PROBLEM DESCRIPTION: Each line of the records below that holds "formation" should be copied out.

Saved entries:
- Opening Delimiter -

Surrogate-model predictions

1. CdTe in F-43m, migration of interstitial Ru, zinc-blende, charge +2: ML-r2SCAN activation energy for migration 0.84 eV
2. SnO2 in P42/mnm, Mo migration by the interstitial mechanism, rutile, charge +6: ML-predicted HSE06 activation energy for migration 1.37 eV
3. Si3N4 in P63/m, migration of interstitial C, β-phase, charge 0: surrogate HSE06 migration barrier 1.14 eV
4. GaN, 0 state of interstitial Ge atoms, wurtzite: ML-predicted r2SCAN migration barrier 1.2 eV
5. ZnTe in F-43m, In migration by the interstitial mechanism, zinc-blende, charge +1: ML-predicted r2SCAN migration enthalpy 0.95 eV
6. Al2O3 in C2/m, Nb migration by the interstitial mechanism, θ-phase, charge +1: estimated HSE06 migration barrier 0.85 eV
7. ZrSiO4, Zn interstitial in charge state +2, zircon-type: ML-r2SCAN activation energy for migration 0.12 eV
8. Y3Al5O12, interstitially diffusing Pd in the +2 charge state, garnet: estimated r2SCAN migration energy 0.97 eV
9. zinc-blende ZnSe, La interstitial [+3]: estimated r2SCAN kinetic barrier to long-range diffusion 1.33 eV
10. LaAlO3, interstitial N in the -3 charge state, rhombohedral: ML-predicted r2SCAN migration barrier 1.75 eV
11. AlN in P63mc, interstitial Pd diffusion, wurtzite, charge +2: ML-predicted r2SCAN migration barrier 1.74 eV
12. AlAs in F-43m, interstitial Au atoms in charge state -1, zinc-blende: estimated r2SCAN migration barrier 0.71 eV
13. BAs, interstitial Zr atom with charge +1, zinc-blende: ML-HSE06 rate-limiting migration barrier 3.05 eV
14. litharge-type SnO, Ta interstitial [+5]: surrogate r2SCAN migration barrier 1.44 eV
15. ZrO2 in P42/nmc, migration of interstitial Ga, tetragonal, charge +3: ML-predicted HSE06 rate-limiting migration barrier 1.93 eV
16. CaF2, mobile interstitial Br [+3], fluorite-type: ML-estimated HSE06 energy barrier for diffusion (excluding formation) 2.01 eV
17. GaAs in F-43m, migration of interstitial aluminum, zinc-blende, charge -1: estimated r2SCAN migration barrier 1.12 eV
18. rock-salt TaC, O_Ta–V_Ta pair: ML-estimated r2SCAN kinetic barrier to long-range diffusion 5.37 eV
19. WS2 in P63/mmc, interstitial Ta diffusion, bulk 2H, charge +2: ML-estimated r2SCAN migration barrier 1.59 eV
20. C, Ni_int with charge +2, diamond-cubic: ML-estimated r2SCAN migration enthalpy 1.05 eV
21. WC-type TaN, Cu_N–V_N complex: estimated r2SCAN migration energy 4.59 eV
22. LiTaO3 in R3c, migration of interstitial Si, rhombohedral, charge 0: estimated HSE06 energy barrier for diffusion (excluding formation) 0.94 eV
23. Si in Fd-3m, interstitial La with charge +1, diamond-cubic: ML-estimated r2SCAN migration barrier 1.42 eV
24. GaSb, Mn atom at an interstitial site carrying total charge +2, zinc-blende: ML-r2SCAN migration barrier 0.57 eV
25. SiGe in F-43m, C migration by the interstitial mechanism, ordered zinc-blende, charge -2: ML-estimated r2SCAN migration barrier 0.84 eV
26. SiO2 in P3221, Cr migration by the interstitial mechanism, α-quartz, charge +3: surrogate HSE06 long-range migration barrier 0.52 eV
27. MoS2 in P63/mmc, beryllium migration by the interstitial mechanism, bulk 2H, charge 0: estimated r2SCAN long-range migration barrier 0.96 eV
28. TiC, substitutional Ge on the Ti sublattice diffusing with a Ti vacancy, rock-salt: ML-estimated r2SCAN rate-limiting migration barrier 4.87 eV
29. monoclinic HfO2, interstitial W atoms in the 0 charge state: estimated r2SCAN migration enthalpy 2.83 eV
30. Si2N2O, As on N moving with a neighbouring V_N carrying total charge +3, orthorhombic: ML-predicted r2SCAN migration enthalpy 3.67 eV
31. GaP, +2 state of Ni on interstitial sites, zinc-blende: ML-estimated HSE06 long-range migration barrier 0.97 eV
32. crystalline InGaZnO4, with Ga and Zn ordered in rows, P_int, q = -1: ML-predicted r2SCAN long-range migration barrier 1.04 eV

- Closing Delimiter -

EXERCISE OUTPUT:
16. CaF2, mobile interstitial Br [+3], fluorite-type: ML-estimated HSE06 energy barrier for diffusion (excluding formation) 2.01 eV
22. LiTaO3 in R3c, migration of interstitial Si, rhombohedral, charge 0: estimated HSE06 energy barrier for diffusion (excluding formation) 0.94 eV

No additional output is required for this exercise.